INSTRUCTIONS FOR THE TASK
Transcribe each entry so that nothing differs from the original.

Saved entries

Relaxed crystal structures

TiS2 (Fd-3m), relaxed in r2SCAN+D4:
{"group": "Fd-3m", "origin": 2, "cell": {"a": 9.762}, "sites": [["Ti", "16d", 0.5, 0.5, 0.5], ["S", "32e", 0.252, 0.252, 0.252]]}

Ti2N2IBr (Pmm2), relaxed in r2SCAN+D4:
{"group": "Pmm2", "cell": {"a": 3.919, "b": 3.441, "c": 8.779}, "sites": [["Ti", "1b", 0, 0.5, 0.0826], ["Ti", "1c", 0.5, 0, 0.9171], ["N", "1a", 0, 0, 0.9635], ["N", "1d", 0.5, 0.5, 0.0368], ["I", "1a", 0, 0, 0.3329], ["Br", "1d", 0.5, 0.5, 0.6912]]}

Ti2N2IBr (P21/m), relaxed in r2SCAN+D4:
{"group": "P2_1/m", "cell": {"a": 7.824, "b": 3.443, "c": 8.897, "beta": 91.31}, "sites": [["Ti", "2e", 0.1273, 0.25, 0.0814], ["Ti", "2e", 0.627, 0.25, 0.0824], ["N", "2e", 0.1245, 0.75, 0.964], ["N", "2e", 0.6237, 0.75, 0.9644], ["I", "2e", 0.1355, 0.75, 0.3284], ["Br", "2e", 0.6314, 0.75, 0.3056]]}

HfTi2S6 (C2/m), relaxed in r2SCAN+D4:
{"group": "C2/m", "cell": {"a": 18.138, "b": 3.496, "c": 5.847, "beta": 90.1}, "sites": [["Hf", "2a", 0, 0, 0], ["Ti", "4i", 0.3309, 0, -0.004], ["S", "4i", 0.1158, 0, 0.2423], ["S", "4i", 0.4399, 0, 0.2463], ["S", "4i", 0.778, 0, 0.236]]}

Ti2N2IBr (Pmm2), relaxed in r2SCAN:
{"group": "Pmm2", "cell": {"a": 3.93, "b": 3.45, "c": 8.991}, "sites": [["Ti", "1b", 0, 0.5, 0.0797], ["Ti", "1c", 0.5, 0, 0.918], ["N", "1a", 0, 0, 0.9636], ["N", "1d", 0.5, 0.5, 0.0348], ["I", "1a", 0, 0, 0.3247], ["Br", "1d", 0.5, 0.5, 0.697]]}

HfTi2Se2S4 (Cm), relaxed in r2SCAN+D4:
{"group": "Cm", "cell": {"a": 18.379, "b": 3.538, "c": 5.995, "beta": 89.1}, "sites": [["Hf", "2a", 0, 0, 0], ["Ti", "2a", 0.6709, 0, 0.0055], ["Ti", "2a", 0.335, 0, 0.0009], ["Se", "2a", 0.1163, 0, 0.264], ["Se", "2a", 0.2263, 0, 0.7461], ["S", "2a", 0.78, 0, 0.2253], ["S", "2a", 0.5628, 0, 0.7684], ["S", "2a", 0.4407, 0, 0.2421], ["S", "2a", 0.8887, 0, 0.7654]]}

HfTi2Se6 (R-3), relaxed in r2SCAN+D4:
{"group": "R-3", "cell": {"a": 6.283, "c": 18.553}, "sites": [["Hf", "3a", 0, 0, 0], ["Ti", "6c", 0, 0, 0.3336], ["Se", "18f", 0.3439, 0.0003, 0.0824]]}

TiNI (P42/nmc), relaxed in r2SCAN+D4:
{"group": "P4_2/nmc", "origin": 1, "cell": {"a": 3.722, "c": 18.33}, "sites": [["Ti", "4c", 0, 0, 0.2909], ["N", "4d", 0, 0.5, 0.2397], ["I", "4d", 0, 0.5, 0.4087]]}

Ti2N2IBr (Pmmn), relaxed in r2SCAN+D4:
{"group": "Pmmn", "origin": 1, "cell": {"a": 3.918, "b": 3.442, "c": 17.565}, "sites": [["Ti", "2b", 0, 0.5, 0.2787], ["Ti", "2b", 0, 0.5, 0.8041], ["N", "2a", 0, 0, 0.2196], ["N", "2a", 0, 0, 0.7438], ["I", "2a", 0, 0, 0.4042], ["Br", "2a", 0, 0, 0.9164]]}

Ti2N2IBr (Cmcm), relaxed in r2SCAN+D4:
{"group": "Cmcm", "cell": {"a": 3.441, "b": 35.952, "c": 3.918}, "sites": [["Ti", "4c", 0, 0.6138, 0.25], ["Ti", "4c", 0, 0.8458, 0.25], ["N", "4c", 0, 0.1427, 0.25], ["N", "4c", 0, 0.3752, 0.25], ["I", "4c", 0, 0.0524, 0.25], ["Br", "4c", 0, 0.2909, 0.25]]}

HfTi2Se3S3 (R3), relaxed in r2SCAN+D4:
{"group": "R3", "cell": {"a": 6.167, "c": 18.078}, "sites": [["Hf", "3a", 0, 0, 0], ["Ti", "3a", 0, 0, 0.3355], ["Ti", "3a", 0, 0, 0.6686], ["Se", "9b", 0.3426, 0.0002, 0.0893], ["S", "9b", 0.6544, -0.0002, 0.927]]}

EXERCISE OUTPUT
Relaxed crystal structures

TiS2 (Fd-3m), relaxed in r2SCAN+D4:
{"group": "Fd-3m", "origin": 2, "cell": {"a": 9.762}, "sites": [["Ti", "16d", 0.5, 0.5, 0.5], ["S", "32e", 0.252, 0.252, 0.252]]}

Ti2N2IBr (Pmm2), relaxed in r2SCAN+D4:
{"group": "Pmm2", "cell": {"a": 3.919, "b": 3.441, "c": 8.779}, "sites": [["Ti", "1b", 0, 0.5, 0.0826], ["Ti", "1c", 0.5, 0, 0.9171], ["N", "1a", 0, 0, 0.9635], ["N", "1d", 0.5, 0.5, 0.0368], ["I", "1a", 0, 0, 0.3329], ["Br", "1d", 0.5, 0.5, 0.6912]]}

Ti2N2IBr (P21/m), relaxed in r2SCAN+D4:
{"group": "P2_1/m", "cell": {"a": 7.824, "b": 3.443, "c": 8.897, "beta": 91.31}, "sites": [["Ti", "2e", 0.1273, 0.25, 0.0814], ["Ti", "2e", 0.627, 0.25, 0.0824], ["N", "2e", 0.1245, 0.75, 0.964], ["N", "2e", 0.6237, 0.75, 0.9644], ["I", "2e", 0.1355, 0.75, 0.3284], ["Br", "2e", 0.6314, 0.75, 0.3056]]}

HfTi2S6 (C2/m), relaxed in r2SCAN+D4:
{"group": "C2/m", "cell": {"a": 18.138, "b": 3.496, "c": 5.847, "beta": 90.1}, "sites": [["Hf", "2a", 0, 0, 0], ["Ti", "4i", 0.3309, 0, -0.004], ["S", "4i", 0.1158, 0, 0.2423], ["S", "4i", 0.4399, 0, 0.2463], ["S", "4i", 0.778, 0, 0.236]]}

Ti2N2IBr (Pmm2), relaxed in r2SCAN:
{"group": "Pmm2", "cell": {"a": 3.93, "b": 3.45, "c": 8.991}, "sites": [["Ti", "1b", 0, 0.5, 0.0797], ["Ti", "1c", 0.5, 0, 0.918], ["N", "1a", 0, 0, 0.9636], ["N", "1d", 0.5, 0.5, 0.0348], ["I", "1a", 0, 0, 0.3247], ["Br", "1d", 0.5, 0.5, 0.697]]}

HfTi2Se2S4 (Cm), relaxed in r2SCAN+D4:
{"group": "Cm", "cell": {"a": 18.379, "b": 3.538, "c": 5.995, "beta": 89.1}, "sites": [["Hf", "2a", 0, 0, 0], ["Ti", "2a", 0.6709, 0, 0.0055], ["Ti", "2a", 0.335, 0, 0.0009], ["Se", "2a", 0.1163, 0, 0.264], ["Se", "2a", 0.2263, 0, 0.7461], ["S", "2a", 0.78, 0, 0.2253], ["S", "2a", 0.5628, 0, 0.7684], ["S", "2a", 0.4407, 0, 0.2421], ["S", "2a", 0.8887, 0, 0.7654]]}

HfTi2Se6 (R-3), relaxed in r2SCAN+D4:
{"group": "R-3", "cell": {"a": 6.283, "c": 18.553}, "sites": [["Hf", "3a", 0, 0, 0], ["Ti", "6c", 0, 0, 0.3336], ["Se", "18f", 0.3439, 0.0003, 0.0824]]}

TiNI (P42/nmc), relaxed in r2SCAN+D4:
{"group": "P4_2/nmc", "origin": 1, "cell": {"a": 3.722, "c": 18.33}, "sites": [["Ti", "4c", 0, 0, 0.2909], ["N", "4d", 0, 0.5, 0.2397], ["I", "4d", 0, 0.5, 0.4087]]}

Ti2N2IBr (Pmmn), relaxed in r2SCAN+D4:
{"group": "Pmmn", "origin": 1, "cell": {"a": 3.918, "b": 3.442, "c": 17.565}, "sites": [["Ti", "2b", 0, 0.5, 0.2787], ["Ti", "2b", 0, 0.5, 0.8041], ["N", "2a", 0, 0, 0.2196], ["N", "2a", 0, 0, 0.7438], ["I", "2a", 0, 0, 0.4042], ["Br", "2a", 0, 0, 0.9164]]}

Ti2N2IBr (Cmcm), relaxed in r2SCAN+D4:
{"group": "Cmcm", "cell": {"a": 3.441, "b": 35.952, "c": 3.918}, "sites": [["Ti", "4c", 0, 0.6138, 0.25], ["Ti", "4c", 0, 0.8458, 0.25], ["N", "4c", 0, 0.1427, 0.25], ["N", "4c", 0, 0.3752, 0.25], ["I", "4c", 0, 0.0524, 0.25], ["Br", "4c", 0, 0.2909, 0.25]]}

HfTi2Se3S3 (R3), relaxed in r2SCAN+D4:
{"group": "R3", "cell": {"a": 6.167, "c": 18.078}, "sites": [["Hf", "3a", 0, 0, 0], ["Ti", "3a", 0, 0, 0.3355], ["Ti", "3a", 0, 0, 0.6686], ["Se", "9b", 0.3426, 0.0002, 0.0893], ["S", "9b", 0.6544, -0.0002, 0.927]]}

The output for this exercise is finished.